BRIEF
Your response must be the entire set of entries, reproduced word for word.

···

Simulation summary

When Na3Ti2VO6 in P-1 is calculated with hybrid DFT (HSE06), the sizes of the largest moments within atomic spheres (V) is 2.09 μB and the sizes of the largest moments within atomic spheres (Ti) is 0.65 μB.
We ran hybrid DFT (HSE06) on CsRb2OsO4 in I-4m2 and found that its sizes of the largest moments within atomic spheres (Os) is 0.34 μB and its sizes of the largest moments within atomic spheres (O) is 0.22 μB.
We ran hybrid DFT (HSE06) on V4OF11 in P-1 and found that its sizes of the largest moments within atomic spheres (V) is 1.54 μB and its sizes of the largest moments within atomic spheres (O) is 0.16 μB.
We ran hybrid DFT (HSE06) on Ta3Mo(PO4)6 in R3 and found that its sizes of the largest moments within atomic spheres (Mo) is 1.75 μB.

···

REPLY TO THE EXERCISE
Simulation summary

When Na3Ti2VO6 in P-1 is calculated with hybrid DFT (HSE06), the sizes of the largest moments within atomic spheres (V) is 2.09 μB and the sizes of the largest moments within atomic spheres (Ti) is 0.65 μB.
We ran hybrid DFT (HSE06) on CsRb2OsO4 in I-4m2 and found that its sizes of the largest moments within atomic spheres (Os) is 0.34 μB and its sizes of the largest moments within atomic spheres (O) is 0.22 μB.
We ran hybrid DFT (HSE06) on V4OF11 in P-1 and found that its sizes of the largest moments within atomic spheres (V) is 1.54 μB and its sizes of the largest moments within atomic spheres (O) is 0.16 μB.
We ran hybrid DFT (HSE06) on Ta3Mo(PO4)6 in R3 and found that its sizes of the largest moments within atomic spheres (Mo) is 1.75 μB.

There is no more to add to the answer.